» **Task details**
Produce an exact transcription of every entry.

» **Extracted entries**
☆ ☆ ☆

DFT results

With HSE, we obtain for a (001) slab of L-antimony(III) oxyfluoride (Sb-terminated, with O beneath, from the bulk band edges) a CBM depth below vacuum of 1.37 eV.
With HSE, we obtain for a (022̄1) slab of Rb₃H₆TeO₆Cl₃ in R3̄c (H-terminated, with O, H (out of HCl), HO₂ (out of RbHO₂) and Te beneath, from the bulk band edges) a CBM depth below vacuum of 2.21 eV.
With r2SCAN+rVV10, we obtain for a (11̄1) slab of C₂₀H₂₄N₂O₁₄Rb₂ in P1̄ (terminated by H (out of HO₂), with O (out of HO), half a layer of H, HO, H (out of HO), 2 O (out of HO₂) and H beneath, from the bulk band edges) a CBM depth below vacuum of 4.23 eV.
With r²SCAN, we obtain for the (101) surface of α-BaZr(PO4)2 in C2/m (ending in O over O and 2 O, from the bulk band edges) a CBM depth below vacuum of 2.78 eV.
With r²SCAN, we obtain for the (01-1) surface of CuAuF5 in P-1 (ending in F over F and CuAuF, from the bulk band edges) a CBM depth below vacuum of 7.02 eV.
With HSE, we obtain for a (010) slab of ordered SrTe₀.₇₅Se₀.₂₅ in P2/c (Sr₂TeSe-terminated, with Sr₂Te₂ beneath, from the bulk band edges) a CBM depth below vacuum of 2.25 eV.
Calculations on a (001) slab of CsBa₂Cr₂F₁₁ in I4/mmm (terminated by half a layer of CsF, with Cr beneath, from the bulk band edges) with HSE yield a CBM depth below vacuum of 1.26 eV.
Calculations on a (100) slab of Na₅CoO₂S in P4/mmm (Na₃CoO₂-terminated, with Na₂S beneath, from the bulk band edges) with r²SCAN yield a CBM depth below vacuum of 1.83 eV.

First-principles data

crystal  symmetry  theory  result
Sn16MoGe15Si31As  #1  r²SCAN  bulk modulus 71 GPa
Ta16Ca7PoO48  #6  r²SCANh  volume 13 Å³/atom
ScBaN3  #67  r²SCAN+rVV10  volume 16 Å³/atom
Tl3In2AlSe6  I4/mcm  HSE06  calculated band gap 1.1 eV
| Formula | Space group | Functional | Result | experiment |
|---|---|---|---|---|
| NbW2C2 | R-3m | r²SCAN | density ρ 13.45 g/cm3; E_compound − E_competing phases 116 meV/atom; cohesive energy 7.74 eV per atom; total density of states (TDOS) at EF 0.38 per eV per atom | - |
| NbFeSb | F-43m | r2SCAN+rVV10 | density ρ 8.71 g/cm3; E_compound − E_competing phases -23 meV/atom; cohesive energy 5.10 eV per atom | - |
| rhombohedral lithium scandium selenide Li₃Sc₅Se₈ | R-3m | r²SCAN | density ρ 4.49 g/cm3; E_compound − E_competing phases -5 meV/atom; cohesive energy 4.66 eV per atom; total density of states (TDOS) at EF 0.30 per eV per atom | - |
| hexagonal Hf-Cr-Fe compound Hf₉Cr₄Fe | P6₃/mmc | r²SCAN | density ρ 11.55 g/cm3; E_compound − E_competing phases 54 meV/atom; cohesive energy 5.39 eV per atom; total density of states (TDOS) at EF 0.60 per eV per atom | - |
| tetragonal Al₂SiS | I-42d | r²SCAN | density ρ 2.20 g/cm3; E_compound − E_competing phases 78 meV/atom; cohesive energy 4.14 eV per atom | - |
| YGe64 | P-43m | r²SCAN | density ρ 5.24 g/cm3; E_compound − E_competing phases 65 meV/atom; cohesive energy 3.85 eV per atom; total density of states (TDOS) at EF 0.26 per eV per atom | - |
| hexagonal Sr₃(BO₃)As | P6₃/mmc | r2SCAN+rVV10 | density ρ 4.25 g/cm3; E_compound − E_competing phases -49 meV/atom; cohesive energy 5.61 eV per atom | - |
| monoclinic TlYP₂Se₆ | P2₁ | r²SCAN | density ρ 5.12 g/cm3; E_compound − E_competing phases -32 meV/atom; cohesive energy 3.58 eV per atom | - |
| orthorhombic strontium platinum arsenide Sr₃Pt₄As₄ | Pmmm | r²SCAN | density ρ 9.39 g/cm3; E_compound − E_competing phases 40 meV/atom; cohesive energy 4.60 eV per atom; total density of states (TDOS) at EF 0.41 per eV per atom | - |
| orthorhombic nickel vanadium oxide Ni₃V₂O₈ | Cmce | r2SCAN+U+rVV10 | density ρ 4.90 g/cm3; E_compound − E_competing phases -27 meV/atom | density = 4.86 g/cm³ (powder, X-ray density, X-ray and neutron diffraction) |
| orthorhombic gadolinium zirconium oxide Gd₂ZrO₅ | Cmcm | r²SCAN | density ρ 6.24 g/cm3; E_compound − E_competing phases 54 meV/atom; cohesive energy 7.19 eV per atom | - |
| Nb3B2 | P4/mbm | r²SCAN | density ρ 7.86 g/cm3; E_compound − E_competing phases -33 meV/atom; cohesive energy 7.03 eV per atom; total density of states (TDOS) at EF 0.27 per eV per atom | density = 8 g/cm³ (X-ray) |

☆ ☆ ☆

» **Your response**
DFT results

With HSE, we obtain for a (001) slab of L-antimony(III) oxyfluoride (Sb-terminated, with O beneath, from the bulk band edges) a CBM depth below vacuum of 1.37 eV.
With HSE, we obtain for a (022̄1) slab of Rb₃H₆TeO₆Cl₃ in R3̄c (H-terminated, with O, H (out of HCl), HO₂ (out of RbHO₂) and Te beneath, from the bulk band edges) a CBM depth below vacuum of 2.21 eV.
With r2SCAN+rVV10, we obtain for a (11̄1) slab of C₂₀H₂₄N₂O₁₄Rb₂ in P1̄ (terminated by H (out of HO₂), with O (out of HO), half a layer of H, HO, H (out of HO), 2 O (out of HO₂) and H beneath, from the bulk band edges) a CBM depth below vacuum of 4.23 eV.
With r²SCAN, we obtain for the (101) surface of α-BaZr(PO4)2 in C2/m (ending in O over O and 2 O, from the bulk band edges) a CBM depth below vacuum of 2.78 eV.
With r²SCAN, we obtain for the (01-1) surface of CuAuF5 in P-1 (ending in F over F and CuAuF, from the bulk band edges) a CBM depth below vacuum of 7.02 eV.
With HSE, we obtain for a (010) slab of ordered SrTe₀.₇₅Se₀.₂₅ in P2/c (Sr₂TeSe-terminated, with Sr₂Te₂ beneath, from the bulk band edges) a CBM depth below vacuum of 2.25 eV.
Calculations on a (001) slab of CsBa₂Cr₂F₁₁ in I4/mmm (terminated by half a layer of CsF, with Cr beneath, from the bulk band edges) with HSE yield a CBM depth below vacuum of 1.26 eV.
Calculations on a (100) slab of Na₅CoO₂S in P4/mmm (Na₃CoO₂-terminated, with Na₂S beneath, from the bulk band edges) with r²SCAN yield a CBM depth below vacuum of 1.83 eV.

First-principles data

crystal  symmetry  theory  result
Sn16MoGe15Si31As  #1  r²SCAN  bulk modulus 71 GPa
Ta16Ca7PoO48  #6  r²SCANh  volume 13 Å³/atom
ScBaN3  #67  r²SCAN+rVV10  volume 16 Å³/atom
Tl3In2AlSe6  I4/mcm  HSE06  calculated band gap 1.1 eV
| Formula | Space group | Functional | Result | experiment |
|---|---|---|---|---|
| NbW2C2 | R-3m | r²SCAN | density ρ 13.45 g/cm3; E_compound − E_competing phases 116 meV/atom; cohesive energy 7.74 eV per atom; total density of states (TDOS) at EF 0.38 per eV per atom | - |
| NbFeSb | F-43m | r2SCAN+rVV10 | density ρ 8.71 g/cm3; E_compound − E_competing phases -23 meV/atom; cohesive energy 5.10 eV per atom | - |
| rhombohedral lithium scandium selenide Li₃Sc₅Se₈ | R-3m | r²SCAN | density ρ 4.49 g/cm3; E_compound − E_competing phases -5 meV/atom; cohesive energy 4.66 eV per atom; total density of states (TDOS) at EF 0.30 per eV per atom | - |
| hexagonal Hf-Cr-Fe compound Hf₉Cr₄Fe | P6₃/mmc | r²SCAN | density ρ 11.55 g/cm3; E_compound − E_competing phases 54 meV/atom; cohesive energy 5.39 eV per atom; total density of states (TDOS) at EF 0.60 per eV per atom | - |
| tetragonal Al₂SiS | I-42d | r²SCAN | density ρ 2.20 g/cm3; E_compound − E_competing phases 78 meV/atom; cohesive energy 4.14 eV per atom | - |
| YGe64 | P-43m | r²SCAN | density ρ 5.24 g/cm3; E_compound − E_competing phases 65 meV/atom; cohesive energy 3.85 eV per atom; total density of states (TDOS) at EF 0.26 per eV per atom | - |
| hexagonal Sr₃(BO₃)As | P6₃/mmc | r2SCAN+rVV10 | density ρ 4.25 g/cm3; E_compound − E_competing phases -49 meV/atom; cohesive energy 5.61 eV per atom | - |
| monoclinic TlYP₂Se₆ | P2₁ | r²SCAN | density ρ 5.12 g/cm3; E_compound − E_competing phases -32 meV/atom; cohesive energy 3.58 eV per atom | - |
| orthorhombic strontium platinum arsenide Sr₃Pt₄As₄ | Pmmm | r²SCAN | density ρ 9.39 g/cm3; E_compound − E_competing phases 40 meV/atom; cohesive energy 4.60 eV per atom; total density of states (TDOS) at EF 0.41 per eV per atom | - |
| orthorhombic nickel vanadium oxide Ni₃V₂O₈ | Cmce | r2SCAN+U+rVV10 | density ρ 4.90 g/cm3; E_compound − E_competing phases -27 meV/atom | density = 4.86 g/cm³ (powder, X-ray density, X-ray and neutron diffraction) |
| orthorhombic gadolinium zirconium oxide Gd₂ZrO₅ | Cmcm | r²SCAN | density ρ 6.24 g/cm3; E_compound − E_competing phases 54 meV/atom; cohesive energy 7.19 eV per atom | - |
| Nb3B2 | P4/mbm | r²SCAN | density ρ 7.86 g/cm3; E_compound − E_competing phases -33 meV/atom; cohesive energy 7.03 eV per atom; total density of states (TDOS) at EF 0.27 per eV per atom | density = 8 g/cm³ (X-ray) |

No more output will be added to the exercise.